PROBLEM DETAILS -> Using the data below, return all lines in which "zincblende" appears.

DATASET ->
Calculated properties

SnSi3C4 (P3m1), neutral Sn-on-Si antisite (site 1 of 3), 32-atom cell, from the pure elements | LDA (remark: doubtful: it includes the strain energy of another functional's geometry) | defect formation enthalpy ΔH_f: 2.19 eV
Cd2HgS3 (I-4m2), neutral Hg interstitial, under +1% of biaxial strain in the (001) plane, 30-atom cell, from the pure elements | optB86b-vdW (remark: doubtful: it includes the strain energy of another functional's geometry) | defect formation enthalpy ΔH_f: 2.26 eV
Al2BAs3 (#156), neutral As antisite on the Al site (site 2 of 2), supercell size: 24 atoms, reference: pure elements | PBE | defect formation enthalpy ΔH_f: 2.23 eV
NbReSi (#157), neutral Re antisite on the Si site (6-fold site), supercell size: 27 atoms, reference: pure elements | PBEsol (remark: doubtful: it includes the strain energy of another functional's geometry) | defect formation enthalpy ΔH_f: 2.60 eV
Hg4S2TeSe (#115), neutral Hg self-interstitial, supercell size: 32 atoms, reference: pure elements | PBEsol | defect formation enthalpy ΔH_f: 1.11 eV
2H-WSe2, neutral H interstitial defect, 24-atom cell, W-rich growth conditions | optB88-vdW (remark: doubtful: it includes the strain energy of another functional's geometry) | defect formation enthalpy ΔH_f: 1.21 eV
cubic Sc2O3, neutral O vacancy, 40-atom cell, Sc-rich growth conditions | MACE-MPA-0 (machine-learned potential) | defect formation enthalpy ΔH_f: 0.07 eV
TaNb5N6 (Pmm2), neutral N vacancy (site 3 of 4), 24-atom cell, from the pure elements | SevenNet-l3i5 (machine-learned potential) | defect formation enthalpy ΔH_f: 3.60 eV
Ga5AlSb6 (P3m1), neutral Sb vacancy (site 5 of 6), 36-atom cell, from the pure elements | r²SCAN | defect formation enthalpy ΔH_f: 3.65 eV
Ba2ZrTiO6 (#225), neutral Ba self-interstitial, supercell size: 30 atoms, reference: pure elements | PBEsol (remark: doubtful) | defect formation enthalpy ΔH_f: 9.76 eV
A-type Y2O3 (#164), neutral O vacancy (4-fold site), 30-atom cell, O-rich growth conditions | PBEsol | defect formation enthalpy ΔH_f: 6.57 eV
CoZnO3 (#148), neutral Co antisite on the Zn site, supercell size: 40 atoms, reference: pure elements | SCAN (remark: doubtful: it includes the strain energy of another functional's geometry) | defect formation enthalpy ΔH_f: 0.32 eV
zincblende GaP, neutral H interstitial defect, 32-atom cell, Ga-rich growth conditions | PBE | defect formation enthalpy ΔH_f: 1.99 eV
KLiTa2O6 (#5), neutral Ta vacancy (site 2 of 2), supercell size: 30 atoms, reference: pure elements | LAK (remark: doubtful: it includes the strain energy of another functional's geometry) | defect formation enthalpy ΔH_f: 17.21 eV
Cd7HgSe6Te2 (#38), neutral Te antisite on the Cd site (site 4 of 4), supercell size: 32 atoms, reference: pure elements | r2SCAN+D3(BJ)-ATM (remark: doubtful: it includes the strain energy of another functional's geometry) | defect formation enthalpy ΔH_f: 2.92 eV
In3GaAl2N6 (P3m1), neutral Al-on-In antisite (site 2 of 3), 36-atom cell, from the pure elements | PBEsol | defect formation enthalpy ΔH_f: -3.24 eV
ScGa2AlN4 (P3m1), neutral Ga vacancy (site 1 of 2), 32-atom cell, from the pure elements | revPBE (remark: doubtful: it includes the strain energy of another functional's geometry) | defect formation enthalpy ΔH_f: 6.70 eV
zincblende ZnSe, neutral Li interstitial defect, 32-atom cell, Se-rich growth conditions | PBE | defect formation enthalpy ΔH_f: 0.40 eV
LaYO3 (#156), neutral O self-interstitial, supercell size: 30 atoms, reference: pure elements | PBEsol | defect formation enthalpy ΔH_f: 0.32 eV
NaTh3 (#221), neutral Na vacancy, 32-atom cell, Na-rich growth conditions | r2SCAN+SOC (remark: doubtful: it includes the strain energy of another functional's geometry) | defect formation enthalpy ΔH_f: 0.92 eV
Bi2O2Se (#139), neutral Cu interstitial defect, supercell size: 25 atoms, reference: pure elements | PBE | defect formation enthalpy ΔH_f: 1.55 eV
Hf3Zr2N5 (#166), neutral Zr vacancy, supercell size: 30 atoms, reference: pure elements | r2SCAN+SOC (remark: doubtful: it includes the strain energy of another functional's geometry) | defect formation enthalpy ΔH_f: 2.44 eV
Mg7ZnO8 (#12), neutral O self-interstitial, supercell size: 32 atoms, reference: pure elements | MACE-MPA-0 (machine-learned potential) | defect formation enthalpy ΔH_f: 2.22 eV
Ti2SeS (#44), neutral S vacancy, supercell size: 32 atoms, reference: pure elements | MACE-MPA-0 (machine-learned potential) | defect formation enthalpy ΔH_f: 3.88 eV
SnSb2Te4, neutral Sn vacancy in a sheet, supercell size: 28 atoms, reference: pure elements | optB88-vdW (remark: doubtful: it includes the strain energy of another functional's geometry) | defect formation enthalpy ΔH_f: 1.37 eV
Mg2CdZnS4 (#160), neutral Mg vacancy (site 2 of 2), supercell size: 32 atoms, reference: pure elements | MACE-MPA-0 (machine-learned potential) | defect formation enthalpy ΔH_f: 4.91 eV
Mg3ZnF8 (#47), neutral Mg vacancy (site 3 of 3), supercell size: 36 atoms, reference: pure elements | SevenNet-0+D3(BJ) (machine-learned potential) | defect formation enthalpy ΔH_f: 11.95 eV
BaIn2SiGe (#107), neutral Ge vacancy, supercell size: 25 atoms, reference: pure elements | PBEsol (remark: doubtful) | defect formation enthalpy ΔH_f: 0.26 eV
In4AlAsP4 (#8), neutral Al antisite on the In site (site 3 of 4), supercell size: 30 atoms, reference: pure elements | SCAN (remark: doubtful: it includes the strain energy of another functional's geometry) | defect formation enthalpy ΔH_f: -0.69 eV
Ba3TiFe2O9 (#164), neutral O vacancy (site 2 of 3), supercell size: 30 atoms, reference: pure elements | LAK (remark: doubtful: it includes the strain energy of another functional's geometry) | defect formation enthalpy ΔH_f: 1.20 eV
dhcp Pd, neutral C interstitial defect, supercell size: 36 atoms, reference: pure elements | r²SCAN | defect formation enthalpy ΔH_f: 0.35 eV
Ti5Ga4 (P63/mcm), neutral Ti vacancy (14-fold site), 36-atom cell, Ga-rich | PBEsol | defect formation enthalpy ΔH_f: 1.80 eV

ANSWER TO THIS PROBLEM ->
zincblende GaP, neutral H interstitial defect, 32-atom cell, Ga-rich growth conditions | PBE | defect formation enthalpy ΔH_f: 1.99 eV
zincblende ZnSe, neutral Li interstitial defect, 32-atom cell, Se-rich growth conditions | PBE | defect formation enthalpy ΔH_f: 0.40 eV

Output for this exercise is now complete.